TASK ITEM: Reproduce exactly the lines below from the one containing "# ML-estimated enthalpy" through the one containing "In₂PtSe₄ (indium platinum", including both, and nothing else.
----- DATA EXTRACT -----
{"formula": "InP/Al0.4375Ga0.5625As0.0625Sb0.9375 on InP(001)", "xc": "ML-HSE06 with spin–orbit coupling", "estimated band gap Eg of Al₀.₄₃₇₅Ga₀.₅₆₂₅As₀.₀₆₂₅Sb₀.₉₃₇₅ [eV]": 0.97}
{"formula": "InₓAl₁₋ₓSb (x = 0.4375)/CdSe₁₋ₓTeₓ (x = 0.25) heterojunction grown on GaSb(001)", "xc": "ML-HSE06 with spin–orbit coupling", "estimated band gap Eg of CdSe₀.₇₅Te₀.₂₅ [eV]": 1.11}
{"formula": "InₓGa₁₋ₓSb (x = 0.1875)/InₓAl₁₋ₓAs (x = 0.3125) heterojunction grown on In₀.₁₂₅Al₀.₈₇₅Sb(001)", "xc": "ML-HSE06 with spin–orbit coupling", "estimated band gap Eg of In₀.₃₁₂₅Al₀.₆₈₇₅As [eV]": 0.77}
{"formula": "MgS₁₋ₓSeₓ (x = 0.1875)/In₀.₁₂₅Al₀.₁₈₇₅Ga₀.₆₈₇₅As heterojunction grown on AlP₀.₉₃₇₅Sb₀.₀₆₂₅(001)", "xc": "ML-HSE06 with spin–orbit coupling", "estimated band gap Eg of In₀.₁₂₅Al₀.₁₈₇₅Ga₀.₆₈₇₅As [eV]": 1.46}
{"formula": "GaAs0.3125Sb0.6875/In0.25Ga0.75As on InAs0.375P0.625(001)", "xc": "ML-HSE06 with spin–orbit coupling", "estimated band gap Eg of In₀.₂₅Ga₀.₇₅As [eV]": 0.457}
{"formula": "InₓGa₁₋ₓAs (x = 0.6875)/MgS₁₋ₓTeₓ (x = 0.5) heterojunction grown on GaSb(001)", "xc": "ML-HSE06 with spin–orbit coupling", "estimated band gap Eg of MgS₀.₅Te₀.₅ [eV]": 2.84}
{"formula": "GaSb/Al₀.₆₂₅Ga₀.₃₇₅As₀.₄₃₇₅Sb₀.₅₆₂₅ heterojunction grown on InP(001)", "xc": "ML-HSE06 with spin–orbit coupling", "estimated band gap Eg of Al₀.₆₂₅Ga₀.₃₇₅As₀.₄₃₇₅Sb₀.₅₆₂₅ [eV]": 1.48}
{"formula": "InₓAl₁₋ₓAs (x = 0.8125)/In₀.₈₇₅Al₀.₁₂₅As₀.₂₅P₀.₇₅ heterojunction grown on InP(001)", "xc": "ML-HSE06 with spin–orbit coupling", "estimated band gap Eg of In₀.₈₇₅Al₀.₁₂₅As₀.₂₅P₀.₇₅ [eV]": 1.35}
{"formula": "Ge/Zn₀.₈₇₅Cd₀.₁₂₅S₀.₀₆₂₅Se₀.₉₃₇₅ heterojunction grown on Ge(110)", "xc": "ML-HSE06 with spin–orbit coupling", "estimated band gap Eg of Zn₀.₈₇₅Cd₀.₁₂₅S₀.₀₆₂₅Se₀.₉₃₇₅ [eV]": 2.19}
{"formula": "Si₀.₂₅Ge₀.₆₅₆₂₅Sn₀.₀₉₃₇₅/Si₁₋ₓGeₓ (x = 0.625) heterojunction grown on Si₀.₇₁₈₇₅Ge₀.₂₈₁₂₅(001)", "xc": "ML-HSE06 with spin–orbit coupling", "estimated band gap Eg of Si₀.₃₇₅Ge₀.₆₂₅ [eV]": 0.83}
{"formula": "InAs/In₀.₆₈₇₅Al₀.₁₂₅Ga₀.₁₈₇₅As₀.₅P₀.₅ heterojunction grown on InP(001)", "xc": "ML-HSE06 with spin–orbit coupling", "estimated band gap Eg of In₀.₆₈₇₅Al₀.₁₂₅Ga₀.₁₈₇₅As₀.₅P₀.₅ [eV]": 1.17}
{"formula": "Hg₀.₃₁₂₅Cd₀.₂₅Mg₀.₄₃₇₅S₀.₆₈₇₅Se₀.₃₁₂₅/HgₓMg₁₋ₓSe (x = 0.25) heterojunction grown on InP(001)", "xc": "ML-HSE06 with spin–orbit coupling", "estimated band gap Eg of Hg₀.₂₅Mg₀.₇₅Se [eV]": 2.12}
{"formula": "In₀.₅₆₂₅Ga₀.₄₃₇₅As₀.₁₈₇₅P₀.₇₅Sb₀.₀₆₂₅/HgTe heterojunction grown on GaAs(110)", "xc": "ML-HSE06 with spin–orbit coupling", "estimated band gap Eg of HgTe [eV]": 0.128}
{"formula": "Si₁₋ₓGeₓ (x = 0.5625)/Si₀.₈₁₂₅Ge₀.₁₅₆₂₅Sn₀.₀₃₁₂₅ heterojunction grown on Si₀.₂₅Ge₀.₇₅(001)", "xc": "ML-HSE06 with spin–orbit coupling", "estimated band gap Eg of Si₀.₈₁₂₅Ge₀.₁₅₆₂₅Sn₀.₀₃₁₂₅ [eV]": 0.71}
{"formula": "Al0.1875Ga0.8125As/AlP0.9375Sb0.0625 on GaP(001)", "xc": "ML-HSE06 with spin–orbit coupling", "estimated band gap Eg of AlP₀.₉₃₇₅Sb₀.₀₆₂₅ [eV]": 1.74}
{"formula": "In₀.₁₈₇₅Al₀.₈₁₂₅As₀.₁₂₅P₀.₈₇₅/GaP heterojunction grown on Ge(110)", "xc": "ML-HSE06 with spin–orbit coupling", "estimated band gap Eg of GaP [eV]": 1.72}
{"formula": "InₓGa₁₋ₓAs (x = 0.5)/Hg₀.₁₈₇₅Zn₀.₃₇₅Mg₀.₄₃₇₅S heterojunction grown on InP(001)", "xc": "ML-HSE06 with spin–orbit coupling", "estimated band gap Eg of Hg₀.₁₈₇₅Zn₀.₃₇₅Mg₀.₄₃₇₅S [eV]": 2.37}
{"formula": "In₀.₁₂₅Al₀.₈₇₅As₀.₃₇₅P₀.₆₂₅/CdS heterojunction grown on GaAs(110)", "xc": "ML-HSE06 with spin–orbit coupling", "estimated band gap Eg of CdS [eV]": 2.01}
{"formula": "AlₓGa₁₋ₓAs (x = 0.5)/GaAs₁₋ₓPₓ (x = 0.4375) heterojunction grown on GaAs(001)", "xc": "ML-HSE06 with spin–orbit coupling", "estimated band gap Eg of GaAs₀.₅₆₂₅P₀.₄₃₇₅ [eV]": 1.67}
{"formula": "Si0.65625Ge0.34375/In0.3125Ga0.6875As0.3125P0.6875 on Si0.75Ge0.25(001)", "xc": "ML-HSE06 with spin–orbit coupling", "estimated band gap Eg of In₀.₃₁₂₅Ga₀.₆₈₇₅As₀.₃₁₂₅P₀.₆₈₇₅ [eV]": 1.49}
{"formula": "Zn0.8125Mg0.1875S0.125Se0.875/In0.125Ga0.875As0.5P0.5 on InP(001)", "xc": "ML-HSE06 with spin–orbit coupling", "estimated band gap Eg of In₀.₁₂₅Ga₀.₈₇₅As₀.₅P₀.₅ [eV]": 0.99}
{"formula": "Al0.0625Ga0.9375As0.0625Sb0.9375/In0.875Ga0.125As on AlP0.25Sb0.75(001)", "xc": "ML-HSE06 with spin–orbit coupling", "estimated band gap Eg of In₀.₈₇₅Ga₀.₁₂₅As [eV]": 0.322}
{"formula": "Si₁₋ₓGeₓ (x = 0.96875)/In₀.₀₆₂₅Ga₀.₉₃₇₅P₀.₆₈₇₅Sb₀.₃₁₂₅ heterojunction grown on AlP₀.₇₅Sb₀.₂₅(001)", "xc": "ML-HSE06 with spin–orbit coupling", "estimated band gap Eg of In₀.₀₆₂₅Ga₀.₉₃₇₅P₀.₆₈₇₅Sb₀.₃₁₂₅ [eV]": 1.40}
{"formula": "CdS/Hg0.4375Zn0.5Mg0.0625Se0.8125Te0.1875 on GaAs0.5625Sb0.4375(110)", "xc": "ML-HSE06 with spin–orbit coupling", "estimated band gap Eg of Hg₀.₄₃₇₅Zn₀.₅Mg₀.₀₆₂₅Se₀.₈₁₂₅Te₀.₁₈₇₅ [eV]": 0.88}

Estimates, from a fitted model

# ML-estimated enthalpy of formation [eV/at.]; ML-estimated hardness [gigapascals]; ML-estimated polycrystalline Young's modulus [GPa]
intermetallic GdAl, -0.48 3.22 95
KAg₉Te₅ (potassium silver telluride), -0.23 0.56 31.8
Mo0.66Pt1.34, -0.28 3.84 369
intermetallic CoNi₂, -0.03 1.25 221
Er₄Hg₂O₇Se₂Te, -2.5 4.30 98
BiClMoO₃, -1.6 3.46 77
Rb₃TbF₆ (rubidium terbium fluoride), -3.5 1.24 36.9
Li15.82Ni0.6Si4, -0.24 2.67 55
Er₂S₇Si₂, -1.5 3.27 67
intermetallic MnFe₂, -0.02 5.2 210
intermetallic Al₄Cr, -0.14 4.77 180
LiSn₂N₃ (lithium tin nitride) (Cmc2₁, orthorhombic), -0.24 8.3 156
Ge₂S₇Sm₂, -1.3 3.09 61
Zr₀.₉₇S₁.₆Se₀.₄, -1.7 2.36 63
S₂H₅C₄N₇, 0.21 0.94 13.6
Ho₂O₆Te, -2.9 6.3 172
DyO₂ (dysprosium oxide), -3.4 7.7 190
Zn₀.₈Be₀.₂Se (zinc beryllium selenide), -0.9 2.21 84
Cd5Cl2Te4 (Ibam), -0.68 0.94 32.8
F₂SSb₂Se, -1.2 1.16 33.9
Al₂Ba₆Ca₉GeO₂₀, -3.2 6.6 131
Sr6Pd23, -0.39 2.59 121
La0.84Gd0.16H3, -0.61 4.59 102
In₂PtSe₄ (indium platinum selenide), -0.55 1.84 43.0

* BaSeO4 (I41/a), at 300 K: ML-r²SCAN four phonon percent of heat carrying phonons scattering 19.2
* SrAl7 (P4/mmm): ML-r²SCAN elastic constant (C44) 37.4 GPa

crystal, symmetry, theory, result
CoRh6, "R-3, No. 148", ML-DFT (LDA), formation energy 0.0 eV per atom
Cu(111)/ScPO4(100) interface, -, ML-r2SCAN+rVV10 with HSE06 band edges, electron barrier 2.1 eV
-----
SOLUTION TO THE PROBLEM:
# ML-estimated enthalpy of formation [eV/at.]; ML-estimated hardness [gigapascals]; ML-estimated polycrystalline Young's modulus [GPa]
intermetallic GdAl, -0.48 3.22 95
KAg₉Te₅ (potassium silver telluride), -0.23 0.56 31.8
Mo0.66Pt1.34, -0.28 3.84 369
intermetallic CoNi₂, -0.03 1.25 221
Er₄Hg₂O₇Se₂Te, -2.5 4.30 98
BiClMoO₃, -1.6 3.46 77
Rb₃TbF₆ (rubidium terbium fluoride), -3.5 1.24 36.9
Li15.82Ni0.6Si4, -0.24 2.67 55
Er₂S₇Si₂, -1.5 3.27 67
intermetallic MnFe₂, -0.02 5.2 210
intermetallic Al₄Cr, -0.14 4.77 180
LiSn₂N₃ (lithium tin nitride) (Cmc2₁, orthorhombic), -0.24 8.3 156
Ge₂S₇Sm₂, -1.3 3.09 61
Zr₀.₉₇S₁.₆Se₀.₄, -1.7 2.36 63
S₂H₅C₄N₇, 0.21 0.94 13.6
Ho₂O₆Te, -2.9 6.3 172
DyO₂ (dysprosium oxide), -3.4 7.7 190
Zn₀.₈Be₀.₂Se (zinc beryllium selenide), -0.9 2.21 84
Cd5Cl2Te4 (Ibam), -0.68 0.94 32.8
F₂SSb₂Se, -1.2 1.16 33.9
Al₂Ba₆Ca₉GeO₂₀, -3.2 6.6 131
Sr6Pd23, -0.39 2.59 121
La0.84Gd0.16H3, -0.61 4.59 102
In₂PtSe₄ (indium platinum selenide), -0.55 1.84 43.0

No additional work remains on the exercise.